In the records below, find the line with "Li$_4$CdO$_3$ in Cc" and the line with "estimated band gap: 1.39 eV"; return exactly those lines and every line between them.

*** Opening Source material ***

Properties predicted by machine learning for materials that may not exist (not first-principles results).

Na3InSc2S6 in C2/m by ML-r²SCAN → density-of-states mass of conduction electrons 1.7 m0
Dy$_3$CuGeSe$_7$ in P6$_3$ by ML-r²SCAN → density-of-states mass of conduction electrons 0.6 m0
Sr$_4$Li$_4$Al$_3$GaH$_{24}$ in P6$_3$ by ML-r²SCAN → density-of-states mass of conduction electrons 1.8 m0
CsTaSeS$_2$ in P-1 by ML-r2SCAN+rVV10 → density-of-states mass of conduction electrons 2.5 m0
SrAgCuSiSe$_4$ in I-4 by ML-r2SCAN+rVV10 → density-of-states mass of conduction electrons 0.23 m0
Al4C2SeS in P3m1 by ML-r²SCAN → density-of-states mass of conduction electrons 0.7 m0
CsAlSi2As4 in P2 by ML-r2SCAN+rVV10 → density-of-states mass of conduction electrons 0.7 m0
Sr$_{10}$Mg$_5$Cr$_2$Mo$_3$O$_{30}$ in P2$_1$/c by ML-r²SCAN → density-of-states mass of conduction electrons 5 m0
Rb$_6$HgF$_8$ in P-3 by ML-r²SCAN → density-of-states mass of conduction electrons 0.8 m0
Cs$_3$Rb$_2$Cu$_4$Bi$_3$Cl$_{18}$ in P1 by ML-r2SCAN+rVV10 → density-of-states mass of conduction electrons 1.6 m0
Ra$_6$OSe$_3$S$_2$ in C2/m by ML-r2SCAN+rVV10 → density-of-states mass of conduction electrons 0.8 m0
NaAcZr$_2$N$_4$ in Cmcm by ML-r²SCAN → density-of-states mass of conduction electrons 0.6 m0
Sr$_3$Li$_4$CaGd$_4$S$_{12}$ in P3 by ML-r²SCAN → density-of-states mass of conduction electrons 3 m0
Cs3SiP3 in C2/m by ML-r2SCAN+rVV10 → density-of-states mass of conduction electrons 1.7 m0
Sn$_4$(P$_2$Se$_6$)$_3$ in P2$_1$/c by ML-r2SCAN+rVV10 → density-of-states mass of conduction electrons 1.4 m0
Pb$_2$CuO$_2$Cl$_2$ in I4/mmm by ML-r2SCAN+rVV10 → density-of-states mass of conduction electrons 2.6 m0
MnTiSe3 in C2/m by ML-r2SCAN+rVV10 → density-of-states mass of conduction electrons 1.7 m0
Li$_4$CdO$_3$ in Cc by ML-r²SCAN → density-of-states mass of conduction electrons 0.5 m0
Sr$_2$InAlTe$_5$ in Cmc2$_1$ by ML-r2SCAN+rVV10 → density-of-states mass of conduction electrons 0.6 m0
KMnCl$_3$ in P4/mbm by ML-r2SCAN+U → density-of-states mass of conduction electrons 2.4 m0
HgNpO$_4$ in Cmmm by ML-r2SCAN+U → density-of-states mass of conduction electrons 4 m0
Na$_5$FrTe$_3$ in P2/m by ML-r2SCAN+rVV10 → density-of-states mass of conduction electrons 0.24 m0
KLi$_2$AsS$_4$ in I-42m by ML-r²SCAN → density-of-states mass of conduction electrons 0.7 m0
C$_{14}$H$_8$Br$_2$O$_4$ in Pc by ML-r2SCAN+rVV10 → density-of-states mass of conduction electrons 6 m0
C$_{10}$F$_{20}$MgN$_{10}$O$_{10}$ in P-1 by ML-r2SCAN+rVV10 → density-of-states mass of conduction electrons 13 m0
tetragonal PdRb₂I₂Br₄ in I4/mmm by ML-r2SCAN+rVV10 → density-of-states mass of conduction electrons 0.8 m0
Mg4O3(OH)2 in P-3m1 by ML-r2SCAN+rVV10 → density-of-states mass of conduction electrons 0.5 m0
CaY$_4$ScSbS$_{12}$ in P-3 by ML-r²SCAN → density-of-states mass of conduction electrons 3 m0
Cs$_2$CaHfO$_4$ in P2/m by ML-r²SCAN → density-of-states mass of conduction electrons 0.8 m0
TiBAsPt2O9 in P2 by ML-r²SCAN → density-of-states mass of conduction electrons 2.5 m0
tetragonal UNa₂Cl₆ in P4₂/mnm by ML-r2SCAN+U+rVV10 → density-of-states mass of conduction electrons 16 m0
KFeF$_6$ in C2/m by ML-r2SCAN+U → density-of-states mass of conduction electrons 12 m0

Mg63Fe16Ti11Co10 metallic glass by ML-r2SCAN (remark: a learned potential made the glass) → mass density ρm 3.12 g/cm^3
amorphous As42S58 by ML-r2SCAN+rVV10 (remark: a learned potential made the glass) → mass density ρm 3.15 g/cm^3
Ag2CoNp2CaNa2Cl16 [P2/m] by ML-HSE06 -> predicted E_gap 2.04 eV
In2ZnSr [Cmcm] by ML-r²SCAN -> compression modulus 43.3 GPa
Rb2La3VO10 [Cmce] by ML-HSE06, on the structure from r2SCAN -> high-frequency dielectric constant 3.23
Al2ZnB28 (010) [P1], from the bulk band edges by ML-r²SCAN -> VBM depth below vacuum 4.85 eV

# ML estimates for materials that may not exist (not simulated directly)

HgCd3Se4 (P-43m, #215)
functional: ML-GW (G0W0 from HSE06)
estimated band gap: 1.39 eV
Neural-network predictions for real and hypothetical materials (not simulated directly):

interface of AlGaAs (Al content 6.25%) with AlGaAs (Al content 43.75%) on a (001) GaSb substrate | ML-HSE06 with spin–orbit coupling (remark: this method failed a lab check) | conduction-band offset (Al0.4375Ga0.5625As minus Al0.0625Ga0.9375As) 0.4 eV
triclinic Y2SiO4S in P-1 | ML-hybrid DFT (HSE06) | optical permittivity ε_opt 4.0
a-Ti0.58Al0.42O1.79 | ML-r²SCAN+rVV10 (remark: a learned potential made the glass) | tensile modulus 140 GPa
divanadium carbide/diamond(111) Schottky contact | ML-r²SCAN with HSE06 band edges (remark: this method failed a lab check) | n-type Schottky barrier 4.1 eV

*** Closing Source material ***

• [Completed exercise]:
Li$_4$CdO$_3$ in Cc by ML-r²SCAN → density-of-states mass of conduction electrons 0.5 m0
Sr$_2$InAlTe$_5$ in Cmc2$_1$ by ML-r2SCAN+rVV10 → density-of-states mass of conduction electrons 0.6 m0
KMnCl$_3$ in P4/mbm by ML-r2SCAN+U → density-of-states mass of conduction electrons 2.4 m0
HgNpO$_4$ in Cmmm by ML-r2SCAN+U → density-of-states mass of conduction electrons 4 m0
Na$_5$FrTe$_3$ in P2/m by ML-r2SCAN+rVV10 → density-of-states mass of conduction electrons 0.24 m0
KLi$_2$AsS$_4$ in I-42m by ML-r²SCAN → density-of-states mass of conduction electrons 0.7 m0
C$_{14}$H$_8$Br$_2$O$_4$ in Pc by ML-r2SCAN+rVV10 → density-of-states mass of conduction electrons 6 m0
C$_{10}$F$_{20}$MgN$_{10}$O$_{10}$ in P-1 by ML-r2SCAN+rVV10 → density-of-states mass of conduction electrons 13 m0
tetragonal PdRb₂I₂Br₄ in I4/mmm by ML-r2SCAN+rVV10 → density-of-states mass of conduction electrons 0.8 m0
Mg4O3(OH)2 in P-3m1 by ML-r2SCAN+rVV10 → density-of-states mass of conduction electrons 0.5 m0
CaY$_4$ScSbS$_{12}$ in P-3 by ML-r²SCAN → density-of-states mass of conduction electrons 3 m0
Cs$_2$CaHfO$_4$ in P2/m by ML-r²SCAN → density-of-states mass of conduction electrons 0.8 m0
TiBAsPt2O9 in P2 by ML-r²SCAN → density-of-states mass of conduction electrons 2.5 m0
tetragonal UNa₂Cl₆ in P4₂/mnm by ML-r2SCAN+U+rVV10 → density-of-states mass of conduction electrons 16 m0
KFeF$_6$ in C2/m by ML-r2SCAN+U → density-of-states mass of conduction electrons 12 m0

Mg63Fe16Ti11Co10 metallic glass by ML-r2SCAN (remark: a learned potential made the glass) → mass density ρm 3.12 g/cm^3
amorphous As42S58 by ML-r2SCAN+rVV10 (remark: a learned potential made the glass) → mass density ρm 3.15 g/cm^3
Ag2CoNp2CaNa2Cl16 [P2/m] by ML-HSE06 -> predicted E_gap 2.04 eV
In2ZnSr [Cmcm] by ML-r²SCAN -> compression modulus 43.3 GPa
Rb2La3VO10 [Cmce] by ML-HSE06, on the structure from r2SCAN -> high-frequency dielectric constant 3.23
Al2ZnB28 (010) [P1], from the bulk band edges by ML-r²SCAN -> VBM depth below vacuum 4.85 eV

# ML estimates for materials that may not exist (not simulated directly)

HgCd3Se4 (P-43m, #215)
functional: ML-GW (G0W0 from HSE06)
estimated band gap: 1.39 eV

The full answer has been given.